• Goal of the exercise: Starting at the line with "Q: What does MS2" and going on through the line with "Answer: formation enthalpy -0.1 eV", reproduce each line in the records below exactly and nothing more.

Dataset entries

BEGIN

Calculated properties

DFT (r2SCAN) run on NaHgSe (C2/m), (010) surface, 5.4 Å film finished: VBM depth below vacuum = 5.0 eV
HSEsol run on MgCu₂Se₂ (#166), (112̄0) slab, slab thickness = 11.7 Å finished: VBM depth below vacuum = 5.6 eV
Simulation summary

Compound & System & Theory & Remark & Activation barrier (from the adsorbed state) [eV] & Transition-state energy (relative to the separated reactants) [eV] \\
\hline
methylated a-SiO$_{2}$ (SiOCH model, 2.8 Si-CH$_{3}$/nm², 1.4 OH/nm²) after the reaction O-H* + MoCl$_{5}$ → O-MoCl$_{4}$* + HCl & reaction MoCl4* + H2 → MoHCl3* + HCl, cell footprint 1.45 nm² & optB88-vdW//r²SCAN+rVV10 & not checked against measurements; from a constrained structure, not a true saddle; one patch of a glass that a learned potential made; the reference surface relaxed to a lower form; the slab may have a lower form & 0.84 & 0.79 \\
Computed values

compound & space group & theory & cohesive energy [eV/atom] & experimental value \\
\hline
Pt & #225 & RPBE & 4.83 & cohesive energy = 5.85 eV per atom (298 K) \\
Ru & P63/mmc & PBEsol & 7.77 & Ru (hcp, P63/mmc): cohesive energy = 642.7 kJ/mol (sublimation enthalpy at 298 K) \\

crystal  space group  functional  L* (CIELAB colour)  CIELAB a*  CIELAB b* (+ yellow, − blue)  C* (CIELAB color)
orthorhombic Ru<sub>2</sub>Si  #62  r²SCAN  82  0.00  0.00  0.00
tetragonal TiFe<sub>4</sub>Al<sub>8</sub>  #139  r²SCAN  74  0.00  2  2
rhombohedral ZnGeAs<sub>2</sub> (zinc germanium arsenide)  #160  r²SCAN  64  0.00  -5  5
trigonal Hf<sub>3</sub>IrZn<sub>2</sub>  #164  r²SCAN  78  0.00  5  5
monoclinic ordered LaTe<sub>0.25</sub>Se<sub>0.25</sub>S<sub>0.5</sub>  #10  r²SCAN+rVV10  54  25  13  28
tetragonal Ni<sub>2</sub>AuAl<sub>3</sub>  #123  r²SCAN  79  2  -4  5
orthorhombic ordered In<sub>0.25</sub>Ga<sub>0.75</sub>  #63  r²SCAN  95  0.00  0.00  0.00
tetragonal Ca<sub>4</sub>Ag<sub>3</sub>Ga  #123  r²SCAN  82  2  13  13
BiSc2O2  I4/mmm  r²SCAN  64  -6  0.00  6
YTh3P4  Pm-3m  r²SCAN  55  -3  -10  10
tetragonal Y<sub>2</sub>MgPt<sub>4</sub>Ge<sub>3</sub>  #115  r²SCAN  71  1  5  5
Li(O2)4  R-3m  r²SCAN  30  -3  -17  17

1. C2H6 adsorbed on bare Ge(100), with buckled dimers (p(2×2)), coverage 0.78 per nm², intact: HSE06-D3//r²SCAN+rVV10 (remark: the same calculation in r2SCAN+rVV10 missed its lab check) adsorption energy, defined as E(adsorbate/surface) − E(surface) − E(free adsorbate) -0.35 eV
2. HF on α-cristobalite SiO2 (101) with 4.9 F per square nanometre, adsorbed without dissociation, 0.61/nm²: ωB97M-V//r²SCAN+rVV10 (remark: not checked against measurements) adsorption energy, defined as E(adsorbate/surface) − E(surface) − E(free adsorbate) -0.22 eV
3. SiH3(NEt2) adsorbed on bare NiSi(010), in the setting Pnma, whose b is the shortest axis, coverage 0.89 per nm², intact: rev-vdW-DF2 (remark: not checked against measurements; may include a relaxation of the slab itself; the thin slab distorts; the surface is metastable, as it has a lower form) adsorption energy, defined as E(adsorbate/surface) − E(surface) − E(free adsorbate) -1.98 eV
4. thiophene adsorbed on bare TiN(100), adsorbed without dissociation, 0.86/nm²: r²SCAN+rVV10 (remark: this method missed its lab check) adsorption energy, defined as E(adsorbate/surface) − E(surface) − E(free adsorbate) -1.29 eV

Calculated properties

Within WC, AgCuF6 in P312, trigonal (sheared by +2.4% between the [11-20] and [1-100] axes) is found to have a total magnetic moment per atom of 0.0 Bohr magnetons per atom.
Within r²SCAN-L, NaIBr6 in R-3, rhombohedral is found to have a formation enthalpy of -0.5 eV/atom.
4H-SiC (initial space group P63mc) was studied in LC-ωPBE, where its theoretical minimum direct energy gap equals 9.498 eV. In experiments on SiC (3C, F-43m), the smallest direct gap is 5.8 eV (X5v-X1c critical point transition, assigned with band calculation, reflectivity).
Within PET-OMAD-S (machine-learned potential), Pd3Zn in Pm-3m (+0.75% biaxial strain in the (001) plane) is found to have a strain-induced change in total energy of 0.166 meV per atom and a ⟨σ∥⟩ (tension positive) of 0.300 GPa.
Zr3CoNi2Ga3 in P-62m, hexagonal was studied in PET-OMat-S (machine-learned potential) (remark: without LO-TO splitting), where its ω_max(Γ) equals 241 1/cm.
TaNbCr4 in F-43m was studied in LDA, where its near-Fermi-level density of states (DOS, window half-width ≈ 0.2 eV) equals 1.107 states/eV per atom.
Al2S2Se in C2/m, monoclinic was studied in LDA, where its formation enthalpy equals -1.0 eV/atom.
MgSnPSb in I212121 was studied in r²SCAN (remark: without LO-TO splitting), where its ω_max(Γ) equals 324 1/cm.
Tl2BiOF5 in I4mm, tetragonal was studied in TASK, where its theoretical energy gap equals 3.0 eV.
Within r²SCAN, In3Al2AsSb4 in R3m, rhombohedral (pressure: 2 GPa) is found to have a frequency of the lowest Γ-point optical mode (negative values denote imaginary frequencies) of 27.39 1/cm.
KGeO3 in P4mm was studied in GGA-PBEsol, where its formation enthalpy equals -1.4 eV/atom.
Within rVV10, Hf4S5Se3 in Pm, monoclinic is found to have a frequency of the lowest Γ-point optical mode (negative values denote imaginary frequencies) of 21.66 1/cm.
With DFT-r2SCAN, we obtain for a (001) film of Au (about 10 Å thick, with Pt for the outermost Au) (remark: doubtful) a N(E) within ~0.2 eV of E<sub>F</sub> of 0.785 states/eV per atom. Calculations on the (11-20) surface of CuAl [R-3m] (6.9 Å film) with DFT-r2SCAN (remark: doubtful) yield a N(E) within ~0.2 eV of E<sub>F</sub> of 0.326 states/eV per atom. Calculations on a slab cut parallel to the (11-20) plane of Ag1 Al3 (about 10 Å thick, with Mg for the outermost Ag) with DFT-r2SCAN (remark: doubtful) yield a N(E) within ~0.2 eV of E<sub>F</sub> of 0.433 states/eV per atom. Calculations on the (001) surface of MoSi2-type Au2Al [I4/mmm] (17.4 Å film) with PW91 yield a N(E) within ~0.2 eV of E<sub>F</sub> of 0.261 states/eV per atom. Calculations on a slab cut parallel to the (001) plane of Ge1 Ni1 (about 9 Å thick) with DFT-PBE (remark: doubtful) yield a N(E) within ~0.2 eV of E<sub>F</sub> of 0.490 states/eV per atom. Calculations on the (010) monoclinic Ag2 Cu1 Sn1 surface [P2<sub>1</sub>/m, No. 11] (7.0 Å film) with PBEsol+D3(BJ) yield a N(E) within ~0.2 eV of E<sub>F</sub> of 0.369 states/eV per atom. With r2SCAN+SOC, we obtain for the (100) tetragonal Ge1 Si1 W1 surface [I4mm, No. 107] (4.9 Å film) a N(E) within ~0.2 eV of E<sub>F</sub> of 0.416 states/eV per atom. With DFT-PBE, we obtain for the (0001) surface of Pt2Rh [P-3m1] (13.6 Å film) a N(E) within ~0.2 eV of E<sub>F</sub> of 2.049 states/eV per atom.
DFT results

Zr$_{5}$C$_{2}$N$_{3}$ [I4/mmm] / HSE06 / density of states N(E) averaged over approximately E$_{F}$ ± 0.2 eV: 0.220 states/eV per atom
Al$_{5}$Rh$_{4}$Ru [P4/mmm] / optB88-vdW / density of states N(E) averaged over approximately E$_{F}$ ± 0.2 eV: 0.222 states/eV per atom
NiSi2, (311) film, about 15 Å thick, with Ge for the outermost Si / BEEF-vdW / density of states N(E) averaged over approximately E$_{F}$ ± 0.2 eV: 0.203 states/eV per atom
DyNaSe$_{2}$ [R$\bar{3}$m] / PBEsol / density of states N(E) averaged over approximately E$_{F}$ ± 0.2 eV: 1.502 states/eV per atom / average electron speed at the Fermi level: 0.461 10⁵ m/s / spin polarization near the Fermi level: -99.38 % / largest atomic spin magnetic moment: 4.799 μB
Zn$_{3}$Rh$_{4}$Sb(100) slab [I4/mmm], 10.8 Å thin film / r2SCAN+D3(BJ) / density of states N(E) averaged over approximately E$_{F}$ ± 0.2 eV: 0.435 states/eV per atom
CoMn$_{2}$V$_{3}$ [P4/mmm] / r2SCAN (remark: doubtful) / density of states N(E) averaged over approximately E$_{F}$ ± 0.2 eV: 0.504 states/eV per atom / spin polarization near the Fermi level: 54.07 % / largest atomic spin magnetic moment: 1.362 μB
Ba4SrZn5 [P4/mmm] / r2SCAN / density of states N(E) averaged over approximately E$_{F}$ ± 0.2 eV: 0.799 states/eV per atom
Co2NiTe6 [P-31m], sheet, 2 layers / r2SCAN / density of states N(E) averaged over approximately E$_{F}$ ± 0.2 eV: 0.380 states/eV per atom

Computed values

Q: What does PBE give for a neutral Cd vacancy in spinel CdIn2O4 (Fd-3m) (28-atom cell, from the pure elements)?
A: The formation enthalpy is 5.4 eV.

Q: What does PBE give for a thin (100)-oriented layer of ordered Ga₀.₈Al₀.₂P (film thickness ~9 Å, {310}-oriented with respect to the parent cubic axes, B in place of the outermost Ga)?
A: The theoretical direct band gap is 0.951 eV.

Task: estimate the PBEsol result for the (100) surface plane of ordered Zr₀.₅Ti₀.₅N (Pmmn, #59) (9.3-Å-thick slab).
Answer: density of states within about 0.2 eV of the Fermi energy 0.455 states/eV per atom

Task: estimate the HSE06@PBE result for an atomically thin sheet of ordered In₀.₅Ga₀.₅S (R3m, #160) (3L) (remark: doubtful).
Answer: EA 4.8 eV

Q: What does MS2 give for a neutral H interstitial in Ga13C2 (R-3m) (30-atom cell)?
A: The density of states within about 0.4 eV of the Fermi energy is 0.203 states/eV per atom.

Task: estimate the PBEsol result for a neutral germanium-site vacancy (site 3 of 11) in PbGe₁₁ (P3m1, #156) (in the germanium-rich limit, using a cell of 48 atoms).
Answer: formation enthalpy -0.1 eV

Task: estimate the RPBE+D3 result for substitutional indium on the cadmium site in cadmium(II) telluride (CdTe) (1 in every 16 substituted).
Answer: theoretical maximum gap around the Fermi energy 0.719 eV and theoretical energy of the lowest unoccupied state relative to the highest occupied state 0.000 eV
Experimentally, undoped CdTe (F-43m) has a band gap of 1.5 eV (bulk).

END

• Solution for this exercise:
Q: What does MS2 give for a neutral H interstitial in Ga13C2 (R-3m) (30-atom cell)?
A: The density of states within about 0.4 eV of the Fermi energy is 0.203 states/eV per atom.

Task: estimate the PBEsol result for a neutral germanium-site vacancy (site 3 of 11) in PbGe₁₁ (P3m1, #156) (in the germanium-rich limit, using a cell of 48 atoms).
Answer: formation enthalpy -0.1 eV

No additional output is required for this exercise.